> **What to work on**
Transcribe each record as written.
---------- Material for this exercise ----------
Computed values

Crystal	Symmetry	System	Theory	Result
Dy2MgSi2	P4/mbm	-	r2SCAN	ε′(633 nm) 11; Im(ε) at 633 nm 17
Sr2Cu6Zn3	R-3c	-	r2SCAN	Bader volume averaged over Sr sites 17.9 Å³; Bader volume averaged over Cu sites 17.7 Å³; Bader volume averaged over Zn sites 15.4 Å³
TiMnNi2Ir2Al2	P-4m2	-	r2SCAN	Fermi-level DOS projected onto Ti 3d orbitals (per eV per Ti atom) 0.56; Fermi-level DOS projected onto Mn 3d orbitals (per eV per Mn atom) 0.28; Fermi-level DOS projected onto Ni 3d orbitals (per eV per Ni atom) 0.43; Fermi-level DOS projected onto Ir 5d orbitals (per eV per Ir atom) 0.27; Fermi-level DOS projected onto Al 3p orbitals (per eV per Al atom) 0.26
LiCdPuO5	C2/c	-	r2SCAN+U	Bader volume averaged over Li sites 3.2 Å³; Bader volume averaged over Cd sites 18.0 Å³; Bader volume averaged over Pu sites 13.0 Å³; Bader volume averaged over O sites 15.8 Å³
La2Cu5Al12	R-3m	-	r2SCAN	imaginary part of the dielectric constant due to interband transitions at 0.5 eV 140; imaginary part of the dielectric constant due to interband transitions at 0.75 eV 82; imaginary part of the dielectric constant due to interband transitions at 1 eV 52; imaginary part of the dielectric constant due to interband transitions at 1.25 eV 44; imaginary part of the dielectric constant due to interband transitions at 1.5 eV 45; imaginary part of the dielectric constant due to interband transitions at 2 eV 28
samarium(III) telluride	Pnma	-	r2SCAN+rVV10	mean atomic volume 31 Å^3/atom
SrAgSbTe3	P21/m	-	r2SCAN+rVV10	computed direct band gap with SOC 0.73 eV
NaCaPS4	P21/m	-	r2SCAN	number of 3p electrons per phosphorus atom in filled states 2.8; number of 3p electrons per sulfur atom in filled states 4.8; centroid of the occupied S 3p PDOS (E_VBM = 0) -2.01 eV
RbBaNbS4	P21/m	-	r2SCAN+rVV10	elastic stiffness constant C44 7.4 GPa; elastic stiffness constant C55 12.5 GPa; elastic stiffness constant C66 5.5 GPa; elastic stiffness constant C15 -10.7 GPa; elastic stiffness constant C25 -0.9 GPa; elastic stiffness constant C35 0.5 GPa
CrIrPd2	P4/mmm	-	r2SCAN	hyperbolic window width 0.00 eV; absorptive part ε2 of the interband dielectric function averaged from 800 to 2500 nm 60
MgNi3B	Pm-3m	-	r2SCAN	spontaneous magnetization 0.11 T; Fermi-level spin polarization -5 %
BaNiSb2	Fmm2	121Sb Mössbauer effect	r2SCAN+rVV10	average isomer shift relative to InSb -0.06 mm/s
Mn3Fe4V6O24	P-1	-	r2SCAN+U	bulk-to-shear modulus ratio 2.29; longitudinal sound velocity vL 6.45 km/s; speed of sound (transverse waves) 3.39 km/s; mean sound velocity vm 3.79 km/s; θD 483 K; κL,min 1.3 W/(m K)
Sr3Ga2O6	I4/mmm	-	GW (G0W0 from r2SCAN)	computed lowest direct bandgap 4.14 eV; QP weight at the VBM 0.77; Z_CBM 0.83; computed E_gap with SO coupling 3.41 eV; computed direct band gap with SOC 4.13 eV
PbFeNpO6	P-31c	-	r2SCAN+U	size of the O NMR quadrupolar coupling CQ 2.17 MHz; max. NQR freq. (O) 0.630 MHz
Na2Sr3PaSe6	C2/m	-	r2SCAN+rVV10	NN Pa–Se separation 2.88 Å; NN Na–Se separation 3.04 Å; NN Sr–Se separation 3.05 Å
Cu2TiS3	C2/m	-	r2SCAN	modulus of elasticity in shear 30.3 GPa; tensile modulus 78.8 GPa; Poisson's ratio 0.30; theoretical density 4.38 g/cm^3; bulk modulus 59.4 GPa; universal anisotropy index A^U 0.79
Ca2YHfAs4	P2/m	-	r2SCAN	Fermi-level DOS projected onto Ca 3d orbitals (per eV per Ca atom) 0.15; Fermi-level DOS projected onto Y 4d orbitals (per eV per Y atom) 0.15; Fermi-level DOS projected onto Hf 5d orbitals (per eV per Hf atom) 0.14; Fermi-level DOS projected onto As 4s orbitals (per eV per As atom) 0.004; Fermi-level DOS projected onto As 4p orbitals (per eV per As atom) 0.47
SbAs2	C2/m	-	r2SCAN+rVV10	Vzz at the Sb nucleus 7.95 ×10²¹ V/m²; antimony electric field gradient (EFG) asymmetry parameter 0.30; size of the Sb NMR quadrupolar coupling CQ 104 MHz; max. NQR freq. (Sb) 30.8 MHz
LaMg2CrH8	P-3m1	-	r2SCAN	electron effective mass in the ab plane 1.8 m0; c-axis electron effective mass 0.98 m0
CuNi(SO4)2	P21/c	-	r2SCAN+U	NN S–O separation 1.46 Å; NN Cu–O separation 1.91 Å; NN Ni–O separation 2.02 Å
Li4Y3InS8	R-3m	-	r2SCAN	NN In–S separation 2.67 Å; NN Li–S separation 2.70 Å; NN Y–S separation 2.71 Å
Sr2InTiS5	Cmc21	-	r2SCAN	computed lowest direct bandgap 0.77 eV
RbNiSnS3	P21/m	-	r2SCAN+rVV10	NN Ni–S separation 2.25 Å; NN Sn–S separation 2.55 Å; NN Rb–S separation 3.35 Å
----------
> **Task response**
Computed values

Crystal	Symmetry	System	Theory	Result
Dy2MgSi2	P4/mbm	-	r2SCAN	ε′(633 nm) 11; Im(ε) at 633 nm 17
Sr2Cu6Zn3	R-3c	-	r2SCAN	Bader volume averaged over Sr sites 17.9 Å³; Bader volume averaged over Cu sites 17.7 Å³; Bader volume averaged over Zn sites 15.4 Å³
TiMnNi2Ir2Al2	P-4m2	-	r2SCAN	Fermi-level DOS projected onto Ti 3d orbitals (per eV per Ti atom) 0.56; Fermi-level DOS projected onto Mn 3d orbitals (per eV per Mn atom) 0.28; Fermi-level DOS projected onto Ni 3d orbitals (per eV per Ni atom) 0.43; Fermi-level DOS projected onto Ir 5d orbitals (per eV per Ir atom) 0.27; Fermi-level DOS projected onto Al 3p orbitals (per eV per Al atom) 0.26
LiCdPuO5	C2/c	-	r2SCAN+U	Bader volume averaged over Li sites 3.2 Å³; Bader volume averaged over Cd sites 18.0 Å³; Bader volume averaged over Pu sites 13.0 Å³; Bader volume averaged over O sites 15.8 Å³
La2Cu5Al12	R-3m	-	r2SCAN	imaginary part of the dielectric constant due to interband transitions at 0.5 eV 140; imaginary part of the dielectric constant due to interband transitions at 0.75 eV 82; imaginary part of the dielectric constant due to interband transitions at 1 eV 52; imaginary part of the dielectric constant due to interband transitions at 1.25 eV 44; imaginary part of the dielectric constant due to interband transitions at 1.5 eV 45; imaginary part of the dielectric constant due to interband transitions at 2 eV 28
samarium(III) telluride	Pnma	-	r2SCAN+rVV10	mean atomic volume 31 Å^3/atom
SrAgSbTe3	P21/m	-	r2SCAN+rVV10	computed direct band gap with SOC 0.73 eV
NaCaPS4	P21/m	-	r2SCAN	number of 3p electrons per phosphorus atom in filled states 2.8; number of 3p electrons per sulfur atom in filled states 4.8; centroid of the occupied S 3p PDOS (E_VBM = 0) -2.01 eV
RbBaNbS4	P21/m	-	r2SCAN+rVV10	elastic stiffness constant C44 7.4 GPa; elastic stiffness constant C55 12.5 GPa; elastic stiffness constant C66 5.5 GPa; elastic stiffness constant C15 -10.7 GPa; elastic stiffness constant C25 -0.9 GPa; elastic stiffness constant C35 0.5 GPa
CrIrPd2	P4/mmm	-	r2SCAN	hyperbolic window width 0.00 eV; absorptive part ε2 of the interband dielectric function averaged from 800 to 2500 nm 60
MgNi3B	Pm-3m	-	r2SCAN	spontaneous magnetization 0.11 T; Fermi-level spin polarization -5 %
BaNiSb2	Fmm2	121Sb Mössbauer effect	r2SCAN+rVV10	average isomer shift relative to InSb -0.06 mm/s
Mn3Fe4V6O24	P-1	-	r2SCAN+U	bulk-to-shear modulus ratio 2.29; longitudinal sound velocity vL 6.45 km/s; speed of sound (transverse waves) 3.39 km/s; mean sound velocity vm 3.79 km/s; θD 483 K; κL,min 1.3 W/(m K)
Sr3Ga2O6	I4/mmm	-	GW (G0W0 from r2SCAN)	computed lowest direct bandgap 4.14 eV; QP weight at the VBM 0.77; Z_CBM 0.83; computed E_gap with SO coupling 3.41 eV; computed direct band gap with SOC 4.13 eV
PbFeNpO6	P-31c	-	r2SCAN+U	size of the O NMR quadrupolar coupling CQ 2.17 MHz; max. NQR freq. (O) 0.630 MHz
Na2Sr3PaSe6	C2/m	-	r2SCAN+rVV10	NN Pa–Se separation 2.88 Å; NN Na–Se separation 3.04 Å; NN Sr–Se separation 3.05 Å
Cu2TiS3	C2/m	-	r2SCAN	modulus of elasticity in shear 30.3 GPa; tensile modulus 78.8 GPa; Poisson's ratio 0.30; theoretical density 4.38 g/cm^3; bulk modulus 59.4 GPa; universal anisotropy index A^U 0.79
Ca2YHfAs4	P2/m	-	r2SCAN	Fermi-level DOS projected onto Ca 3d orbitals (per eV per Ca atom) 0.15; Fermi-level DOS projected onto Y 4d orbitals (per eV per Y atom) 0.15; Fermi-level DOS projected onto Hf 5d orbitals (per eV per Hf atom) 0.14; Fermi-level DOS projected onto As 4s orbitals (per eV per As atom) 0.004; Fermi-level DOS projected onto As 4p orbitals (per eV per As atom) 0.47
SbAs2	C2/m	-	r2SCAN+rVV10	Vzz at the Sb nucleus 7.95 ×10²¹ V/m²; antimony electric field gradient (EFG) asymmetry parameter 0.30; size of the Sb NMR quadrupolar coupling CQ 104 MHz; max. NQR freq. (Sb) 30.8 MHz
LaMg2CrH8	P-3m1	-	r2SCAN	electron effective mass in the ab plane 1.8 m0; c-axis electron effective mass 0.98 m0
CuNi(SO4)2	P21/c	-	r2SCAN+U	NN S–O separation 1.46 Å; NN Cu–O separation 1.91 Å; NN Ni–O separation 2.02 Å
Li4Y3InS8	R-3m	-	r2SCAN	NN In–S separation 2.67 Å; NN Li–S separation 2.70 Å; NN Y–S separation 2.71 Å
Sr2InTiS5	Cmc21	-	r2SCAN	computed lowest direct bandgap 0.77 eV
RbNiSnS3	P21/m	-	r2SCAN+rVV10	NN Ni–S separation 2.25 Å; NN Sn–S separation 2.55 Å; NN Rb–S separation 3.35 Å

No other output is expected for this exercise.